Exercise instructions: When you reach the line that contains "Q: What does" in the data below, start reproducing lines exactly, and stop after the line that contains "Answer: GB energy".

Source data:

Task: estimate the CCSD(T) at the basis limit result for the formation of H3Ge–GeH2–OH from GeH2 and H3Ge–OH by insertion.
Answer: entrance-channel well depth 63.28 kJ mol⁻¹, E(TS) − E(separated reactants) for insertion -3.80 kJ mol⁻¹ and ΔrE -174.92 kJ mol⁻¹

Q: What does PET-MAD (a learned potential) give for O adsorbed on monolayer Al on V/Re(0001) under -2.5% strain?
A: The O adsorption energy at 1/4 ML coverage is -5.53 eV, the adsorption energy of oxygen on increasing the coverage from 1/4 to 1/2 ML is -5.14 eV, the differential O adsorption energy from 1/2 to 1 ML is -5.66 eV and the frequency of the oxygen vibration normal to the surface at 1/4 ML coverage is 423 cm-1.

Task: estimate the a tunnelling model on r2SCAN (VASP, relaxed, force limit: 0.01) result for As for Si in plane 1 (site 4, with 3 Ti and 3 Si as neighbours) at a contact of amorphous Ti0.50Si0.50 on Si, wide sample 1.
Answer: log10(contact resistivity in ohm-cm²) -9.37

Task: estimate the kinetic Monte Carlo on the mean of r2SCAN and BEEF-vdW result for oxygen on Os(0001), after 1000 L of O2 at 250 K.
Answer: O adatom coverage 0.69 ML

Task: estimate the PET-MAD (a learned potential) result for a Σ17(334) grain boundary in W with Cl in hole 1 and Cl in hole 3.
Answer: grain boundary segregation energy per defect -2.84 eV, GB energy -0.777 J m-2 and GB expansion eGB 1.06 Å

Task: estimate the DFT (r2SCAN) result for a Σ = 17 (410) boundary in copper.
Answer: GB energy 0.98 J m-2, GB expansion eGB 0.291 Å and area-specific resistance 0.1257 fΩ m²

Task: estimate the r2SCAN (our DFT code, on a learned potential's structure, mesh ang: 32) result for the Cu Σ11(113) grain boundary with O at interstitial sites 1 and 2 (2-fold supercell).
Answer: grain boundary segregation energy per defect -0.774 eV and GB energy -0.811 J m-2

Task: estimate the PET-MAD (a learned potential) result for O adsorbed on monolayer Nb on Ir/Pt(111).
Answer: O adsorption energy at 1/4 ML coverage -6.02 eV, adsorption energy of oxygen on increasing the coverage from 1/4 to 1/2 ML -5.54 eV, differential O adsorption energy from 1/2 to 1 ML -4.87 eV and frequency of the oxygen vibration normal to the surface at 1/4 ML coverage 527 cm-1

Output of the exercise:
Q: What does PET-MAD (a learned potential) give for O adsorbed on monolayer Al on V/Re(0001) under -2.5% strain?
A: The O adsorption energy at 1/4 ML coverage is -5.53 eV, the adsorption energy of oxygen on increasing the coverage from 1/4 to 1/2 ML is -5.14 eV, the differential O adsorption energy from 1/2 to 1 ML is -5.66 eV and the frequency of the oxygen vibration normal to the surface at 1/4 ML coverage is 423 cm-1.

Task: estimate the a tunnelling model on r2SCAN (VASP, relaxed, force limit: 0.01) result for As for Si in plane 1 (site 4, with 3 Ti and 3 Si as neighbours) at a contact of amorphous Ti0.50Si0.50 on Si, wide sample 1.
Answer: log10(contact resistivity in ohm-cm²) -9.37

Task: estimate the kinetic Monte Carlo on the mean of r2SCAN and BEEF-vdW result for oxygen on Os(0001), after 1000 L of O2 at 250 K.
Answer: O adatom coverage 0.69 ML

Task: estimate the PET-MAD (a learned potential) result for a Σ17(334) grain boundary in W with Cl in hole 1 and Cl in hole 3.
Answer: grain boundary segregation energy per defect -2.84 eV, GB energy -0.777 J m-2 and GB expansion eGB 1.06 Å

Task: estimate the DFT (r2SCAN) result for a Σ = 17 (410) boundary in copper.
Answer: GB energy 0.98 J m-2, GB expansion eGB 0.291 Å and area-specific resistance 0.1257 fΩ m²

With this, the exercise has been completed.